[Activity]
Search the records for lines that contain the word "lead". Copy them all.

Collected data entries
{"formula": "stack with a mixed oxide of aluminum (75%) and polonium (25%) between amorphous SiO2 and amorphous HfO2", "xc": "ML-r2SCAN", "remark": "a learned potential made the glass; this method failed a lab check; the HfO2 is largely crystalline", "shift in threshold voltage [V]": -0.397}
{"formula": "amorphous SiO2/HfO2 with an oxide layer of 75% Sn and 25% Ce", "xc": "ML-r2SCAN", "remark": "a learned potential made the glass; this method failed a lab check; the HfO2 is largely crystalline", "shift in threshold voltage [V]": -0.168}
{"formula": "stack with a mixed oxide of vanadium (50%) and protactinium (50%) between amorphous SiO2 and amorphous HfO2", "xc": "ML-r2SCAN", "remark": "a learned potential made the glass; this method failed a lab check; the HfO2 is largely crystalline", "shift in threshold voltage [V]": -0.261}
{"formula": "stack with a mixed oxide of promethium (75%) and uranium (25%) between amorphous SiO2 and amorphous HfO2", "xc": "ML-r2SCAN", "remark": "a learned potential made the glass; this method failed a lab check; the HfO2 is largely crystalline", "shift in threshold voltage [V]": -0.365}
{"formula": "stack with a mixed oxide of vanadium (75%) and tin (25%) between amorphous SiO2 and amorphous HfO2", "xc": "ML-r2SCAN", "remark": "a learned potential made the glass; this method failed a lab check; the HfO2 is largely crystalline", "shift in threshold voltage [V]": -0.178}
{"formula": "stack with a mixed oxide of lead (50%) and tin (50%) between amorphous SiO2 and amorphous HfO2", "xc": "ML-r2SCAN", "remark": "a learned potential made the glass; this method failed a lab check; the HfO2 is largely crystalline", "shift in threshold voltage [V]": -0.517}
{"formula": "stack with a mixed oxide of zirconium (75%) and calcium (25%) between amorphous SiO2 and amorphous HfO2", "xc": "ML-r2SCAN", "remark": "a learned potential made the glass; this method failed a lab check; the HfO2 is largely crystalline", "shift in threshold voltage [V]": -0.299}
{"formula": "amorphous SiO2/HfO2 with a mixed-oxide dipole layer (50% Al, 50% Sc, 10.9×10¹⁴ cations/cm²)", "xc": "ML-r2SCAN", "remark": "a learned potential made the glass; this method failed a lab check; the HfO2 is largely crystalline", "shift in threshold voltage [V]": -0.018}
{"formula": "amorphous SiO2/HfO2 with an oxide layer of 75% In and 25% C", "xc": "ML-r2SCAN", "remark": "a learned potential made the glass; this method failed a lab check; the HfO2 is largely crystalline", "shift in threshold voltage [V]": -0.155}
{"formula": "a-SiO2/RbO_x/a-HfO2", "xc": "ML-r2SCAN", "remark": "a learned potential made the glass; this method failed a lab check; the HfO2 is largely crystalline", "shift in threshold voltage [V]": -2.192}
{"formula": "stack with a mixed oxide of germanium (75%) and niobium (25%) between amorphous SiO2 and amorphous HfO2", "xc": "ML-r2SCAN", "remark": "a learned potential made the glass; this method failed a lab check; the HfO2 is largely crystalline", "shift in threshold voltage [V]": -0.105}
{"formula": "stack with a mixed oxide of bismuth (50%) and phosphorus (50%) between amorphous SiO2 and amorphous HfO2", "xc": "ML-r2SCAN", "remark": "a learned potential made the glass; this method failed a lab check; the HfO2 is largely crystalline", "shift in threshold voltage [V]": -0.684}
{"formula": "stack with a mixed oxide of lithium (75%) and molybdenum (25%) between amorphous SiO2 and amorphous HfO2", "xc": "ML-r2SCAN", "remark": "a learned potential made the glass; this method failed a lab check; the HfO2 is largely crystalline", "shift in threshold voltage [V]": -0.866}
{"formula": "amorphous SiO2/HfO2 stack with a layer of gallium oxide at a cation areal density of 3.6×10¹⁴ cm⁻²", "xc": "ML-r2SCAN", "remark": "a learned potential made the glass; this method failed a lab check; the HfO2 is largely crystalline", "shift in threshold voltage [V]": 0.134}
{"formula": "amorphous SiO2/HfO2 with an oxide layer of 75% Ba and 25% Ho", "xc": "ML-r2SCAN", "remark": "a learned potential made the glass; this method failed a lab check; the HfO2 is largely crystalline", "shift in threshold voltage [V]": -1.149}
{"formula": "stack with a mixed oxide of niobium (75%) and sodium (25%) between amorphous SiO2 and amorphous HfO2", "xc": "ML-r2SCAN", "remark": "a learned potential made the glass; this method failed a lab check; the HfO2 is largely crystalline", "shift in threshold voltage [V]": -0.650}
{"formula": "stack with a mixed oxide of neodymium (75%) and beryllium (25%) between amorphous SiO2 and amorphous HfO2", "xc": "ML-r2SCAN", "remark": "a learned potential made the glass; this method failed a lab check; the HfO2 is largely crystalline", "shift in threshold voltage [V]": -0.463}
{"formula": "stack with a mixed oxide of zirconium (75%) and thallium (25%) between amorphous SiO2 and amorphous HfO2", "xc": "ML-r2SCAN", "remark": "a learned potential made the glass; this method failed a lab check; the HfO2 is largely crystalline", "shift in threshold voltage [V]": -0.354}
{"formula": "stack with a mixed oxide of actinium (75%) and mercury (25%) between amorphous SiO2 and amorphous HfO2", "xc": "ML-r2SCAN", "remark": "a learned potential made the glass; this method failed a lab check; the HfO2 is largely crystalline", "shift in threshold voltage [V]": -0.781}
{"formula": "stack with a mixed oxide of bismuth (50%) and lanthanum (50%) between amorphous SiO2 and amorphous HfO2", "xc": "ML-r2SCAN", "remark": "a learned potential made the glass; this method failed a lab check; the HfO2 is largely crystalline", "shift in threshold voltage [V]": -0.713}
{"formula": "stack with a mixed oxide of neodymium (75%) and tantalum (25%) between amorphous SiO2 and amorphous HfO2", "xc": "ML-r2SCAN", "remark": "a learned potential made the glass; this method failed a lab check; the HfO2 is largely crystalline", "shift in threshold voltage [V]": -0.426}
{"formula": "stack with a mixed oxide of dysprosium (75%) and polonium (25%) between amorphous SiO2 and amorphous HfO2", "xc": "ML-r2SCAN", "remark": "a learned potential made the glass; this method failed a lab check; the HfO2 is largely crystalline", "shift in threshold voltage [V]": -0.684}
{"formula": "stack with a mixed oxide of barium (75%) and tin (25%) between amorphous SiO2 and amorphous HfO2", "xc": "ML-r2SCAN", "remark": "a learned potential made the glass; this method failed a lab check; the HfO2 is largely crystalline", "shift in threshold voltage [V]": -1.099}
{"formula": "stack with a mixed oxide of lead (50%) and titanium (50%) between amorphous SiO2 and amorphous HfO2", "xc": "ML-r2SCAN", "remark": "a learned potential made the glass; this method failed a lab check; the HfO2 is largely crystalline", "shift in threshold voltage [V]": -0.487}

[Answer]
{"formula": "stack with a mixed oxide of lead (50%) and tin (50%) between amorphous SiO2 and amorphous HfO2", "xc": "ML-r2SCAN", "remark": "a learned potential made the glass; this method failed a lab check; the HfO2 is largely crystalline", "shift in threshold voltage [V]": -0.517}
{"formula": "stack with a mixed oxide of lead (50%) and titanium (50%) between amorphous SiO2 and amorphous HfO2", "xc": "ML-r2SCAN", "remark": "a learned potential made the glass; this method failed a lab check; the HfO2 is largely crystalline", "shift in threshold voltage [V]": -0.487}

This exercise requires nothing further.